▶ **Try it**: Among the records that follow, set down only the lines from the one containing "Ru -4.048 8.617 9.3" to the one containing "H -0.74 4.582 13.861", both included, exactly.

*** Data

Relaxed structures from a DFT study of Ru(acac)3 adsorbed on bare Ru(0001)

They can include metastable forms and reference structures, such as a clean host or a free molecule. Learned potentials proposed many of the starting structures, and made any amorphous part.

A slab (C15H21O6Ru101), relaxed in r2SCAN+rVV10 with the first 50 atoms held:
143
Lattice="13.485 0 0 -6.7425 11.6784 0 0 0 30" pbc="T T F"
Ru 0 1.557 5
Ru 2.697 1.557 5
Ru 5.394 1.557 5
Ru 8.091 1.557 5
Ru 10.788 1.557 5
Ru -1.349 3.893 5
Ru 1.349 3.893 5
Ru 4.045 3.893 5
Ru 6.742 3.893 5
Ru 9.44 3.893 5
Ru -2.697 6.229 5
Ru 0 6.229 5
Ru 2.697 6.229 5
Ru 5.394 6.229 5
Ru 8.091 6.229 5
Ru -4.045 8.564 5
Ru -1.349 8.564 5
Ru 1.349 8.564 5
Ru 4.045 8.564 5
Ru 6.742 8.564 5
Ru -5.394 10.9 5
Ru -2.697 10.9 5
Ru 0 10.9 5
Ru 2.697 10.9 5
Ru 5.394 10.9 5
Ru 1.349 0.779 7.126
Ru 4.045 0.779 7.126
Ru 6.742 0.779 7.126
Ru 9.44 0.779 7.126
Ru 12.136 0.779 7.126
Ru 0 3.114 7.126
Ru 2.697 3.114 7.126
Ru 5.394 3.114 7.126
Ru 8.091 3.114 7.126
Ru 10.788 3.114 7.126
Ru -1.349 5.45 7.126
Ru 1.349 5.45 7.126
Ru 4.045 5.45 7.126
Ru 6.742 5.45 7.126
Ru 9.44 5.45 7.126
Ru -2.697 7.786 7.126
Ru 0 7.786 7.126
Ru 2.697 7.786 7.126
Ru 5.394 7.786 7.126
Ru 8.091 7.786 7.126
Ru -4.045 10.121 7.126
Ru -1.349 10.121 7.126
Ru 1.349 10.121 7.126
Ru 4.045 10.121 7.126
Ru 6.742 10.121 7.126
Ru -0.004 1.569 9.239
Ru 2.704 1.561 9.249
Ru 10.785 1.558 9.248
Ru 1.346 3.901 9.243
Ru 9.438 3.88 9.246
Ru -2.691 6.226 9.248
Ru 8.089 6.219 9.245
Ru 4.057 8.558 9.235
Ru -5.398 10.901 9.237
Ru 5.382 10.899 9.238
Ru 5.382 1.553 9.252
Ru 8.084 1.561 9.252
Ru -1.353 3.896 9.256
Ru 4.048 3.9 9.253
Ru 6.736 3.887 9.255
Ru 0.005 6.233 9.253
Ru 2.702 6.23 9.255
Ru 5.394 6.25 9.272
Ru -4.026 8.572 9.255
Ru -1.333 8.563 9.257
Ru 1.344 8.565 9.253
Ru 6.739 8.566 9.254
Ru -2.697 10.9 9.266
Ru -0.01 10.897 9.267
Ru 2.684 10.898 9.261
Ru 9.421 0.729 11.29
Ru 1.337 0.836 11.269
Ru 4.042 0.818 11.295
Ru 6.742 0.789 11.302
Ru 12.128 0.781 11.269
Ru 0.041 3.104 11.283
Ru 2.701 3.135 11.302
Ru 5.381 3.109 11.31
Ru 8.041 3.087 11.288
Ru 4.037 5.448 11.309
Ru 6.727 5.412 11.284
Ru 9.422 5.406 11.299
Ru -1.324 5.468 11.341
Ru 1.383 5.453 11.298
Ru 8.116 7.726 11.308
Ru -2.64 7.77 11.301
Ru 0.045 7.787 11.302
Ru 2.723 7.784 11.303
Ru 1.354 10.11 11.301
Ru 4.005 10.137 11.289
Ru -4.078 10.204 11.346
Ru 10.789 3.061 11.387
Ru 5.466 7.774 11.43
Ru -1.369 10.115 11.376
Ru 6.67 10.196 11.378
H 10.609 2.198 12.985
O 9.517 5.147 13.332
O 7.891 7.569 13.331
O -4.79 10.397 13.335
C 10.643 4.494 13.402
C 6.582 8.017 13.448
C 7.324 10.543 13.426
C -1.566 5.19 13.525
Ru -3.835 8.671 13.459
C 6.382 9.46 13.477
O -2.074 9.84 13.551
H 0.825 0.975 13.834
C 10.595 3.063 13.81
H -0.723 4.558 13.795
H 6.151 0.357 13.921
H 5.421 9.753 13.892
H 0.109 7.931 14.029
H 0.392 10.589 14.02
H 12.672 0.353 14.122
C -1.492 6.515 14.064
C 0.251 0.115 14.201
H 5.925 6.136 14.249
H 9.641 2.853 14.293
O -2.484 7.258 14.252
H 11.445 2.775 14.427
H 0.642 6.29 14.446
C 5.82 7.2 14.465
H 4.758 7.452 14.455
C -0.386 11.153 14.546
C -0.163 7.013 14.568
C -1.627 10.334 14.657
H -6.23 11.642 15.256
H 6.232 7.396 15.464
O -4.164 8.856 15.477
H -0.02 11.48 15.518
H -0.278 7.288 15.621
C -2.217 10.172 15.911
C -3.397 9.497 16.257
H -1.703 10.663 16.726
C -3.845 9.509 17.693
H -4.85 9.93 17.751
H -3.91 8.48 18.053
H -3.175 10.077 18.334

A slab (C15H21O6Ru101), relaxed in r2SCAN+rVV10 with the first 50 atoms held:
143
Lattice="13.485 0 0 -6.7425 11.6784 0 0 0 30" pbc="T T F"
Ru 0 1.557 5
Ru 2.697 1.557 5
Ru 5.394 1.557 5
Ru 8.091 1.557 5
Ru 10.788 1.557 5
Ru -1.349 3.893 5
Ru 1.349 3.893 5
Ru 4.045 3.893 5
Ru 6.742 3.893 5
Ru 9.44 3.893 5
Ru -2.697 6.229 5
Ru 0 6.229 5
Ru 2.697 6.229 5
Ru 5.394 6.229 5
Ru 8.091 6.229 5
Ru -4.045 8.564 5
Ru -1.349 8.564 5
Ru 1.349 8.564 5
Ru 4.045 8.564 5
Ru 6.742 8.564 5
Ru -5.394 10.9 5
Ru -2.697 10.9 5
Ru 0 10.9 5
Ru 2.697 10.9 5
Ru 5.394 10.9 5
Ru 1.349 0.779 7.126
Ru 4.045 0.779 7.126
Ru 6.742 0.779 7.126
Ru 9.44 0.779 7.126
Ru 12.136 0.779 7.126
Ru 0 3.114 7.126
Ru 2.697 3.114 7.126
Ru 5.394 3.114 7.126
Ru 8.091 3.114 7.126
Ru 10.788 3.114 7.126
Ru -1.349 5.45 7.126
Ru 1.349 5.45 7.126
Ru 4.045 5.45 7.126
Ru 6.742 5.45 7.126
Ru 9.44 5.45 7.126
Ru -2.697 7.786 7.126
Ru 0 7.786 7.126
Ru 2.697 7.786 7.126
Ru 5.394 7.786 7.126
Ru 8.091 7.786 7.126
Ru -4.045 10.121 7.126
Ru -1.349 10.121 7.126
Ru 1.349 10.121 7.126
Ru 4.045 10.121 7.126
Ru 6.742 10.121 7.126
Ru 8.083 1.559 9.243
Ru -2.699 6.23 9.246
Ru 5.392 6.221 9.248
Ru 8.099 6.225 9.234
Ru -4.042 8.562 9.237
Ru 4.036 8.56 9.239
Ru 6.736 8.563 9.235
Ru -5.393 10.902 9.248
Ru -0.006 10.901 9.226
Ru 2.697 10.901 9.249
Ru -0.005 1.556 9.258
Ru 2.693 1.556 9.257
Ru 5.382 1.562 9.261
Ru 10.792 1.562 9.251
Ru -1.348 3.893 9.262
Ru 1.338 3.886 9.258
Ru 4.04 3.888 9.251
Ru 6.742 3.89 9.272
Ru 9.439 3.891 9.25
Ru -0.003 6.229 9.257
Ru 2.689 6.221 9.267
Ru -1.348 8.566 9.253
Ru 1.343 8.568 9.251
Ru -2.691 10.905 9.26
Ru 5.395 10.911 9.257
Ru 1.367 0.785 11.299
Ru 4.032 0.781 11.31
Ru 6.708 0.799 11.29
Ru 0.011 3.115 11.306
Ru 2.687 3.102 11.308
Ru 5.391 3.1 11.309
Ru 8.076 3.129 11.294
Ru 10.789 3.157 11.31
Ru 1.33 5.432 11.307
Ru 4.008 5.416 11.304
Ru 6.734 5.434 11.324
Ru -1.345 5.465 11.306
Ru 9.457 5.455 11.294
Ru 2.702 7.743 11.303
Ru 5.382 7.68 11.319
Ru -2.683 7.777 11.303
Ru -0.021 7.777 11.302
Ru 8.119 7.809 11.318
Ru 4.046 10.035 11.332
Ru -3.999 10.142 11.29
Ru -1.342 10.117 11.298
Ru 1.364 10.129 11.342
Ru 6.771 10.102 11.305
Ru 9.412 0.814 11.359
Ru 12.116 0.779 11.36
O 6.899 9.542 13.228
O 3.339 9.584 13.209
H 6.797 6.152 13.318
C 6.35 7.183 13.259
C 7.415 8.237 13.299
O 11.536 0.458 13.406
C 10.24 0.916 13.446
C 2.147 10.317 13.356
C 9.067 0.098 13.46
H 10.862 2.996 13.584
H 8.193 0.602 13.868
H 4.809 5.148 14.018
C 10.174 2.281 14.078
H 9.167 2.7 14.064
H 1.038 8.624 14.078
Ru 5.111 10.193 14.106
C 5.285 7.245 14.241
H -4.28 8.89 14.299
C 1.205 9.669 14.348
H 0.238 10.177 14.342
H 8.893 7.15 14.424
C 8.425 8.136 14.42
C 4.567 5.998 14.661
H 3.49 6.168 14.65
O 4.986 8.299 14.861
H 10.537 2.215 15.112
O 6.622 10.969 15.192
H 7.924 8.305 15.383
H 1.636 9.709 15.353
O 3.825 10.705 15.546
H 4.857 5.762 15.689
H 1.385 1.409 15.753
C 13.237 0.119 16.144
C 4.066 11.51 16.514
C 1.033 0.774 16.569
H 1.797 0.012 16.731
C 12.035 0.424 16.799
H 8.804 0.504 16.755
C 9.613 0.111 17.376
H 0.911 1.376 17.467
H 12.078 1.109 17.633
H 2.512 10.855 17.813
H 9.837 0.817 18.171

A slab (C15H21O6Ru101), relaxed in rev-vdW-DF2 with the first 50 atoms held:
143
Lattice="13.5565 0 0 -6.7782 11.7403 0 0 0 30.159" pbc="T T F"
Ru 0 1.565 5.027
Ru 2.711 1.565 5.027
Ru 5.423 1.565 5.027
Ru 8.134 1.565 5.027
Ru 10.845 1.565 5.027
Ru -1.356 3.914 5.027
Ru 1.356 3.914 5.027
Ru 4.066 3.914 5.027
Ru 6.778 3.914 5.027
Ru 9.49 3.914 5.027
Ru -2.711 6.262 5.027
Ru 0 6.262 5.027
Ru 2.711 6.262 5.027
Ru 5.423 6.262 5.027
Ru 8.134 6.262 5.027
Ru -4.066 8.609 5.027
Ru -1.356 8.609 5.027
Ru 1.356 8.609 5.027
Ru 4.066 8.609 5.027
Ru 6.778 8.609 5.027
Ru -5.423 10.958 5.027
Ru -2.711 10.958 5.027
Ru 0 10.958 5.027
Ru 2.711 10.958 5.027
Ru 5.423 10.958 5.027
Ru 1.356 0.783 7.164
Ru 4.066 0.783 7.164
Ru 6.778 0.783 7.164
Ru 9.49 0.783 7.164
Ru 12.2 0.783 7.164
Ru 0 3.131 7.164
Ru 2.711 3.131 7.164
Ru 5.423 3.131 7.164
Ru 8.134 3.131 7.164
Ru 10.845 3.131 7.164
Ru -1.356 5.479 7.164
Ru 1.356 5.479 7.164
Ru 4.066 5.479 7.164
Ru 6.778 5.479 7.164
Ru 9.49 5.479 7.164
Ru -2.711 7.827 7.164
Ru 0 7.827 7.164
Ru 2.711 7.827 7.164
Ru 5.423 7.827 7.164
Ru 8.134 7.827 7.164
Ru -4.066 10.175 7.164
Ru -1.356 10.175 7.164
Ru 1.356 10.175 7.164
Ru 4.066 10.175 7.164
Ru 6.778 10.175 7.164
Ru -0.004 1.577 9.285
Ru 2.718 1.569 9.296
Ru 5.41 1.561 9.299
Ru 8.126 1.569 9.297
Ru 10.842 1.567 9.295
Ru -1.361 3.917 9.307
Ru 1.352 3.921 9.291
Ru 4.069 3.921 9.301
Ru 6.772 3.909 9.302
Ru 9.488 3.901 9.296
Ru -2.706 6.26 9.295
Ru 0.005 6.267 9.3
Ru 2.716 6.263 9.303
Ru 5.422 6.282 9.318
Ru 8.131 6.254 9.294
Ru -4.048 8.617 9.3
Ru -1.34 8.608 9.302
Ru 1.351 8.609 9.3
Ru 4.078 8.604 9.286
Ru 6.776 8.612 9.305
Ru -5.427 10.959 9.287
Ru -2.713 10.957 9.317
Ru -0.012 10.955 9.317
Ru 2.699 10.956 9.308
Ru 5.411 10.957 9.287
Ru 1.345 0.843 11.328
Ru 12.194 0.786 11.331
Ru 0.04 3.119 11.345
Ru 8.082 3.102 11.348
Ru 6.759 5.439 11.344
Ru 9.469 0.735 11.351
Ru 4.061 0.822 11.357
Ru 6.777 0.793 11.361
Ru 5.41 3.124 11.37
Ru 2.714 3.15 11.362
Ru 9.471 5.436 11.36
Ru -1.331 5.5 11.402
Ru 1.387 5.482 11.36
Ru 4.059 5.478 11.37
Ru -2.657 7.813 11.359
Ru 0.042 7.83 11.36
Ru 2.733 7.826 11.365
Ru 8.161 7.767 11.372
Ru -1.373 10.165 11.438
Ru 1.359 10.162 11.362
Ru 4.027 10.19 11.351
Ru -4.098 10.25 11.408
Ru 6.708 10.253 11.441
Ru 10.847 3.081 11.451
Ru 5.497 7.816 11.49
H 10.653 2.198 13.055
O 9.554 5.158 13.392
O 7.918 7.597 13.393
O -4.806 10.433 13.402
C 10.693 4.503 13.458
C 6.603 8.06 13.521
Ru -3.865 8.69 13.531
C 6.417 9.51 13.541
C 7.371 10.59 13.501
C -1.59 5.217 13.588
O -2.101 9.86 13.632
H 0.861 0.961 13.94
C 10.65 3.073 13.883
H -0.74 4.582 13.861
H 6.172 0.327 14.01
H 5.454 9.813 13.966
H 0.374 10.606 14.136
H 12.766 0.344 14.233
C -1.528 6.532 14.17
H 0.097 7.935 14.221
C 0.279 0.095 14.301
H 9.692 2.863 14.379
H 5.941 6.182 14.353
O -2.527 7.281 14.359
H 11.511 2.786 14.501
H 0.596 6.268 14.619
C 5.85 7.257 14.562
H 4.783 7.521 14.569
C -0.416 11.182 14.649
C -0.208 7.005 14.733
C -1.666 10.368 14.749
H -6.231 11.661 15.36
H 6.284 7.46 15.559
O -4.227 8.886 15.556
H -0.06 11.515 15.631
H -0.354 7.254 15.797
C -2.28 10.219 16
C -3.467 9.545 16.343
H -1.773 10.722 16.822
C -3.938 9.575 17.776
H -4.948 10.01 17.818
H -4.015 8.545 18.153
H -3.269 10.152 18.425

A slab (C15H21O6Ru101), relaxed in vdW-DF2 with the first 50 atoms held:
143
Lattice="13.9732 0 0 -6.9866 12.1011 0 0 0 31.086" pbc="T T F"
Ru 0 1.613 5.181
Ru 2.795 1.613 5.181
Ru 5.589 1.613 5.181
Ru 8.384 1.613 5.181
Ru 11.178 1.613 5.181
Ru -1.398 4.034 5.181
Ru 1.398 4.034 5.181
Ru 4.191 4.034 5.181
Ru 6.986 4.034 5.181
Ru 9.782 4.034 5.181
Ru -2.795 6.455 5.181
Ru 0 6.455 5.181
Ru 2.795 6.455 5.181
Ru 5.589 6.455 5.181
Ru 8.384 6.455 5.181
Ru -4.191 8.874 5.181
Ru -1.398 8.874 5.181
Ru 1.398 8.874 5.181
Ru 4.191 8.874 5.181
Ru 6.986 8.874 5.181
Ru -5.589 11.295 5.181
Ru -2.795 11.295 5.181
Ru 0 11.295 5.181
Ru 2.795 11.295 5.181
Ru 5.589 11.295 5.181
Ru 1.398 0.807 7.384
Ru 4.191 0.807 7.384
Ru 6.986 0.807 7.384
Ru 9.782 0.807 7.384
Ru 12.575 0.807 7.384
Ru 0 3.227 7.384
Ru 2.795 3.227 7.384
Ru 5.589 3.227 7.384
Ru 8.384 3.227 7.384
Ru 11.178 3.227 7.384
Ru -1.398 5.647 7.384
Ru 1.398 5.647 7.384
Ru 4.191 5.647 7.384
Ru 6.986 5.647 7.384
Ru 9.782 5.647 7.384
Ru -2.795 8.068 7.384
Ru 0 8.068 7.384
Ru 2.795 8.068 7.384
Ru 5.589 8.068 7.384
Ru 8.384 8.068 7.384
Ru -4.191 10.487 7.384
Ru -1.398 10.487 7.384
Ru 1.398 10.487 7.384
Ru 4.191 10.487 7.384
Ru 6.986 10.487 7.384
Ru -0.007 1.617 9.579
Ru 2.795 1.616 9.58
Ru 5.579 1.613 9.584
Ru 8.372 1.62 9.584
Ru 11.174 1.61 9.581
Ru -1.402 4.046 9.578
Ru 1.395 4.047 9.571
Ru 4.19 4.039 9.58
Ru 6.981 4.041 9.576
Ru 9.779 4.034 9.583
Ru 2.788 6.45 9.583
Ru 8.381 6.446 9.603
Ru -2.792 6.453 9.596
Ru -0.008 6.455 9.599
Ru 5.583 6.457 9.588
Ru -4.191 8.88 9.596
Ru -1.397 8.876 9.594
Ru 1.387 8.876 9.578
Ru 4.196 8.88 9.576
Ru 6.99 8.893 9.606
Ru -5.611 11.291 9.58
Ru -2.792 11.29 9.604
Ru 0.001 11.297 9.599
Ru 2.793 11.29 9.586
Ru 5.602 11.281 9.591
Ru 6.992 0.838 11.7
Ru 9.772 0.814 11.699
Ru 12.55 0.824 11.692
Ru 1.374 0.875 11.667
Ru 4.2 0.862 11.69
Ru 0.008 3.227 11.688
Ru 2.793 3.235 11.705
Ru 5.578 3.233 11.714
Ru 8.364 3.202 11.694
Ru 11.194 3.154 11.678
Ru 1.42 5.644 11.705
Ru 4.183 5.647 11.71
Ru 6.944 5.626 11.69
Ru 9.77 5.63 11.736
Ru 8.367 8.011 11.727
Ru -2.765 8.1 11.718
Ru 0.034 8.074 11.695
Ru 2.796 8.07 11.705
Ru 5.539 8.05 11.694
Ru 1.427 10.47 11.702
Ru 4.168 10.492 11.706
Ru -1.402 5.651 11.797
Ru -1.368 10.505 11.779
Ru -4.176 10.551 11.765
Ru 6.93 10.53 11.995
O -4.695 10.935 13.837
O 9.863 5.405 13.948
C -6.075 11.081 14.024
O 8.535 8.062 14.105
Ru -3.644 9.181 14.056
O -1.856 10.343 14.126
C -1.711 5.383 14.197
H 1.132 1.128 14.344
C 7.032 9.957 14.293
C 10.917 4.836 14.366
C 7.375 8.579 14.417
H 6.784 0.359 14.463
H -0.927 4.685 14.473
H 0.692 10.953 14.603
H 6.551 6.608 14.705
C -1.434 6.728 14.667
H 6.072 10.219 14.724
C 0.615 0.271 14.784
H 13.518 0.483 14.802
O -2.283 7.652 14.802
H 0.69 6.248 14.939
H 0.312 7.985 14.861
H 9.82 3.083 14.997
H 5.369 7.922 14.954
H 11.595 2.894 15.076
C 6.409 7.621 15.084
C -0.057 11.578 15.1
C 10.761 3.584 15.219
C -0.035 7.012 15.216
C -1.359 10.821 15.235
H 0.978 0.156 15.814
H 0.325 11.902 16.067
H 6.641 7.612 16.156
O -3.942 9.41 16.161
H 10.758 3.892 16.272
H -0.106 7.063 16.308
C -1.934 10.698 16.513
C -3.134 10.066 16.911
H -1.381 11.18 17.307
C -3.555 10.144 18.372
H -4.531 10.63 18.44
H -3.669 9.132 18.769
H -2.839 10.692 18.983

******

▶ **Result for this task**:
Ru -4.048 8.617 9.3
Ru -1.34 8.608 9.302
Ru 1.351 8.609 9.3
Ru 4.078 8.604 9.286
Ru 6.776 8.612 9.305
Ru -5.427 10.959 9.287
Ru -2.713 10.957 9.317
Ru -0.012 10.955 9.317
Ru 2.699 10.956 9.308
Ru 5.411 10.957 9.287
Ru 1.345 0.843 11.328
Ru 12.194 0.786 11.331
Ru 0.04 3.119 11.345
Ru 8.082 3.102 11.348
Ru 6.759 5.439 11.344
Ru 9.469 0.735 11.351
Ru 4.061 0.822 11.357
Ru 6.777 0.793 11.361
Ru 5.41 3.124 11.37
Ru 2.714 3.15 11.362
Ru 9.471 5.436 11.36
Ru -1.331 5.5 11.402
Ru 1.387 5.482 11.36
Ru 4.059 5.478 11.37
Ru -2.657 7.813 11.359
Ru 0.042 7.83 11.36
Ru 2.733 7.826 11.365
Ru 8.161 7.767 11.372
Ru -1.373 10.165 11.438
Ru 1.359 10.162 11.362
Ru 4.027 10.19 11.351
Ru -4.098 10.25 11.408
Ru 6.708 10.253 11.441
Ru 10.847 3.081 11.451
Ru 5.497 7.816 11.49
H 10.653 2.198 13.055
O 9.554 5.158 13.392
O 7.918 7.597 13.393
O -4.806 10.433 13.402
C 10.693 4.503 13.458
C 6.603 8.06 13.521
Ru -3.865 8.69 13.531
C 6.417 9.51 13.541
C 7.371 10.59 13.501
C -1.59 5.217 13.588
O -2.101 9.86 13.632
H 0.861 0.961 13.94
C 10.65 3.073 13.883
H -0.74 4.582 13.861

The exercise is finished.